▶ **Goal of the exercise**
Would you set down every line of the data below exactly as it reads?

Data supplied START

Estimated by a model fitted to DFT

{"compound": "beta-Si3N4", "space_group": "P63/m", "system": "Ta atom occupying a Si site paired with a H interstitial", "method": "ML-estimated HSE06", "binding energy of the neutral pair [eV]": 3.05}
{"compound": "C", "space_group": "Fd-3m", "system": "nearest-neighbor pair of a Zn_C substitution and a S_C substitution", "method": "ML-HSE06", "energy lowering upon pairing, S_C(+2) + Zn_C(-1) → S_C–Zn_C(+1) [eV]": 3.83}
Estimated by a model fitted to DFT

formula, theory, remark, interfacial work of separation [J/m^2]
film of orthorhombic CaTiO₃(100) on orthorhombic InOF(101), ML-r2SCAN+rVV10, -, 1.41
Cmcm Pd3Te2(021) on P-6m2 TaN(10-11), ML-r2SCAN+rVV10, -, 3.44
P63/mmc AlTi4N3(0001) on R-3m RbLuS2(0001), ML-r2SCAN+rVV10, this method failed a lab check: work of separation, 0.38
film of SiO₂(001) [P4₃2₁2] on tetragonal BiOCl(001), ML-r2SCAN+rVV10, -, 1.05
film of cubic PdCu₃(110) on orthorhombic BaI₂(100), ML-r2SCAN+rVV10, this method failed a lab check: work of separation, 0.81
film of orthorhombic Cu₂SnTe₃(121) on cubic K₂O(110), ML-r2SCAN+rVV10, this method failed a lab check: work of separation, 1.15
P63/mmc Lu(0001) on F-43m CdS(100), ML-r2SCAN+rVV10, this method failed a lab check: work of separation, 2.74
AgMg(110) on top of HfC(001), ML-r2SCAN+rVV10, "this method has passed no lab check, and failed one on pairs that react", 1.69
film of orthorhombic TiGe₂(111) on hexagonal CdS(112̄0), ML-r2SCAN+rVV10, this method failed a lab check: work of separation, 0.5
Im-3m Mo(100) on Fm-3m YSe(100), ML-r2SCAN+rVV10, -, 2.13
film of tetragonal SrGa₄(103) on trigonal SrZn₂As₂(101̄1), ML-r2SCAN+rVV10, this method failed a lab check: work of separation, 1.02
La(111) on top of BaWO₄(101), ML-r2SCAN+rVV10, this method failed a lab check: a work of adhesion's change between two substrates, 0.86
Estimated by a model fitted to DFT

Fm-3m ThSe(100) on Pm-3m YPd3(100) / ML-r2SCAN+rVV10 / work of separation: 2.9 J/m²
chalcopyrite silver gallium telluride (103)/tetragonal CuBSe2 (110) stack / ML-r2SCAN+rVV10 / work of separation: 0.43 J/m²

Estimated by a model fitted to DFT

Formula; System; Method; E_bind (> 0 is attractive) for (F_O–Cr_i)[4+] formed from F_O[1+] + Cr_i[3+] [eV]
m-hafnium(IV) oxide; F_O–Cr_i complex; ML-estimated HSE; -0.64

The following values are all machine-learning estimates of the named functional's results, rather than calculations or measurements. Some random noise has been added.

What does ML-DFT-HSE06 give for the attachment energy (one extra neutral interstitial joining a neutral cluster, positive if bound) of one O atom in an interstitial position added to a cluster of three In substituted next to a vacancy in diamond cubic Si (Fd-3m)? 1.6 eV.
Density functional theory with ML-DFT-HSE06 puts the pair binding energy for neutral defects (> 0 is attractive) for Cd on Ge's site next to H on Si's site in zinc-blende SiGe (F-43m, an ordered alloy) at about 2.0 eV.
In ML-DFT-HSE06, the binding energy E_b for neutral pair from neutral constituents (energy released on pairing) associated with the Se_{Si}–Y_{Si} center in silicon-I is 2.3 eV.
With exchange and correlation described by ML-DFT-HSE06, the incremental binding energy (separate cluster and interstitial minus the combined complex, all neutral) for interstitial Ti held at a vacant site bordered by one Sb in substitutional positions in diamond cubic silicon (Fd-3m, No. 227) is about 2.8 eV.
Next is one Ag atom in an interstitial position held at a dopant-vacancy complex of composition Zn4V in germanium (remark: all defects neutral), where ML-DFT-HSE06 puts the stepwise interstitial binding energy at 2.97 eV.
Going by ML-DFT-HSE06, the binding energy of the complex for neutral defects (energy cost of separating the pair) for hydrogen on the silicon site neighboring tin on the germanium site in zinc-blende SiGe (ordered arrangement of the alloy atoms) should be 0.65 eV.
As for the complex formed when an interstitial C atom joins a vacancy with three Te on neighbouring lattice sites in diamond cubic Si (Fd-3m), the interstitial detachment energy (cost of moving the added interstitial far from the cluster, all species neutral) with ML-DFT-HSE06 comes out at about 0.63 eV.
With the ML-DFT-HSE06 functional, the total binding energy (fully separated minus clustered, neutral charge states throughout) for a dopant-vacancy complex of composition S2C2V in diamond-cubic germanium (No. 227) works out to about 4.9 eV.
Question: For Fe on Si's site next to Sr on Si's site in zinc-blende SiGe (F-43m, an ordered alloy), what is the binding energy of the complex (energy cost of separating the pair) for neutral pair from neutral constituents in ML-DFT-HSE06? Answer: about 1.07 eV.
For the Mo interstitial added to a vacancy whose nearest neighbours include one Al in diamond-cubic germanium (remark: all defects neutral), the incremental interstitial binding energy expected from ML-DFT-HSE06 is 2.2 eV.
Within the ML-DFT-HSE06 approximation, the interstitial detachment energy (cost of moving the added interstitial far from the cluster, all species neutral) for Li at an interstitial site added to a vacancy with one Sn on neighbouring lattice sites in diamond-cubic germanium takes the value 1.3 eV.
The ML-DFT-HSE06 result for the capture energy (drop in energy on adding one neutral interstitial to the neutral cluster) of the vacancy-centred Be2V cluster in α-Ge with the Ag interstitial attached is 3.44 eV.
The ML-DFT-HSE06 value of the complex binding energy (neutral pair from neutral constituents, > 0 is attractive) for a barium-for-silicon substitution adjacent to a magnesium-for-silicon substitution in zinc-blende Si0.5Ge0.5 (an ordered alloy) is 0.59 eV.
The ML-DFT-HSE06 functional places the incremental binding energy (separate cluster and interstitial minus the combined complex, all neutral) for the Li interstitial attached to a single B4V defect in diamond-cubic Ge (Fd-3m) at about 1.8 eV.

Data supplied END

▶ **Completed exercise**
Estimated by a model fitted to DFT

{"compound": "beta-Si3N4", "space_group": "P63/m", "system": "Ta atom occupying a Si site paired with a H interstitial", "method": "ML-estimated HSE06", "binding energy of the neutral pair [eV]": 3.05}
{"compound": "C", "space_group": "Fd-3m", "system": "nearest-neighbor pair of a Zn_C substitution and a S_C substitution", "method": "ML-HSE06", "energy lowering upon pairing, S_C(+2) + Zn_C(-1) → S_C–Zn_C(+1) [eV]": 3.83}
Estimated by a model fitted to DFT

formula, theory, remark, interfacial work of separation [J/m^2]
film of orthorhombic CaTiO₃(100) on orthorhombic InOF(101), ML-r2SCAN+rVV10, -, 1.41
Cmcm Pd3Te2(021) on P-6m2 TaN(10-11), ML-r2SCAN+rVV10, -, 3.44
P63/mmc AlTi4N3(0001) on R-3m RbLuS2(0001), ML-r2SCAN+rVV10, this method failed a lab check: work of separation, 0.38
film of SiO₂(001) [P4₃2₁2] on tetragonal BiOCl(001), ML-r2SCAN+rVV10, -, 1.05
film of cubic PdCu₃(110) on orthorhombic BaI₂(100), ML-r2SCAN+rVV10, this method failed a lab check: work of separation, 0.81
film of orthorhombic Cu₂SnTe₃(121) on cubic K₂O(110), ML-r2SCAN+rVV10, this method failed a lab check: work of separation, 1.15
P63/mmc Lu(0001) on F-43m CdS(100), ML-r2SCAN+rVV10, this method failed a lab check: work of separation, 2.74
AgMg(110) on top of HfC(001), ML-r2SCAN+rVV10, "this method has passed no lab check, and failed one on pairs that react", 1.69
film of orthorhombic TiGe₂(111) on hexagonal CdS(112̄0), ML-r2SCAN+rVV10, this method failed a lab check: work of separation, 0.5
Im-3m Mo(100) on Fm-3m YSe(100), ML-r2SCAN+rVV10, -, 2.13
film of tetragonal SrGa₄(103) on trigonal SrZn₂As₂(101̄1), ML-r2SCAN+rVV10, this method failed a lab check: work of separation, 1.02
La(111) on top of BaWO₄(101), ML-r2SCAN+rVV10, this method failed a lab check: a work of adhesion's change between two substrates, 0.86
Estimated by a model fitted to DFT

Fm-3m ThSe(100) on Pm-3m YPd3(100) / ML-r2SCAN+rVV10 / work of separation: 2.9 J/m²
chalcopyrite silver gallium telluride (103)/tetragonal CuBSe2 (110) stack / ML-r2SCAN+rVV10 / work of separation: 0.43 J/m²

Estimated by a model fitted to DFT

Formula; System; Method; E_bind (> 0 is attractive) for (F_O–Cr_i)[4+] formed from F_O[1+] + Cr_i[3+] [eV]
m-hafnium(IV) oxide; F_O–Cr_i complex; ML-estimated HSE; -0.64

The following values are all machine-learning estimates of the named functional's results, rather than calculations or measurements. Some random noise has been added.

What does ML-DFT-HSE06 give for the attachment energy (one extra neutral interstitial joining a neutral cluster, positive if bound) of one O atom in an interstitial position added to a cluster of three In substituted next to a vacancy in diamond cubic Si (Fd-3m)? 1.6 eV.
Density functional theory with ML-DFT-HSE06 puts the pair binding energy for neutral defects (> 0 is attractive) for Cd on Ge's site next to H on Si's site in zinc-blende SiGe (F-43m, an ordered alloy) at about 2.0 eV.
In ML-DFT-HSE06, the binding energy E_b for neutral pair from neutral constituents (energy released on pairing) associated with the Se_{Si}–Y_{Si} center in silicon-I is 2.3 eV.
With exchange and correlation described by ML-DFT-HSE06, the incremental binding energy (separate cluster and interstitial minus the combined complex, all neutral) for interstitial Ti held at a vacant site bordered by one Sb in substitutional positions in diamond cubic silicon (Fd-3m, No. 227) is about 2.8 eV.
Next is one Ag atom in an interstitial position held at a dopant-vacancy complex of composition Zn4V in germanium (remark: all defects neutral), where ML-DFT-HSE06 puts the stepwise interstitial binding energy at 2.97 eV.
Going by ML-DFT-HSE06, the binding energy of the complex for neutral defects (energy cost of separating the pair) for hydrogen on the silicon site neighboring tin on the germanium site in zinc-blende SiGe (ordered arrangement of the alloy atoms) should be 0.65 eV.
As for the complex formed when an interstitial C atom joins a vacancy with three Te on neighbouring lattice sites in diamond cubic Si (Fd-3m), the interstitial detachment energy (cost of moving the added interstitial far from the cluster, all species neutral) with ML-DFT-HSE06 comes out at about 0.63 eV.
With the ML-DFT-HSE06 functional, the total binding energy (fully separated minus clustered, neutral charge states throughout) for a dopant-vacancy complex of composition S2C2V in diamond-cubic germanium (No. 227) works out to about 4.9 eV.
Question: For Fe on Si's site next to Sr on Si's site in zinc-blende SiGe (F-43m, an ordered alloy), what is the binding energy of the complex (energy cost of separating the pair) for neutral pair from neutral constituents in ML-DFT-HSE06? Answer: about 1.07 eV.
For the Mo interstitial added to a vacancy whose nearest neighbours include one Al in diamond-cubic germanium (remark: all defects neutral), the incremental interstitial binding energy expected from ML-DFT-HSE06 is 2.2 eV.
Within the ML-DFT-HSE06 approximation, the interstitial detachment energy (cost of moving the added interstitial far from the cluster, all species neutral) for Li at an interstitial site added to a vacancy with one Sn on neighbouring lattice sites in diamond-cubic germanium takes the value 1.3 eV.
The ML-DFT-HSE06 result for the capture energy (drop in energy on adding one neutral interstitial to the neutral cluster) of the vacancy-centred Be2V cluster in α-Ge with the Ag interstitial attached is 3.44 eV.
The ML-DFT-HSE06 value of the complex binding energy (neutral pair from neutral constituents, > 0 is attractive) for a barium-for-silicon substitution adjacent to a magnesium-for-silicon substitution in zinc-blende Si0.5Ge0.5 (an ordered alloy) is 0.59 eV.
The ML-DFT-HSE06 functional places the incremental binding energy (separate cluster and interstitial minus the combined complex, all neutral) for the Li interstitial attached to a single B4V defect in diamond-cubic Ge (Fd-3m) at about 1.8 eV.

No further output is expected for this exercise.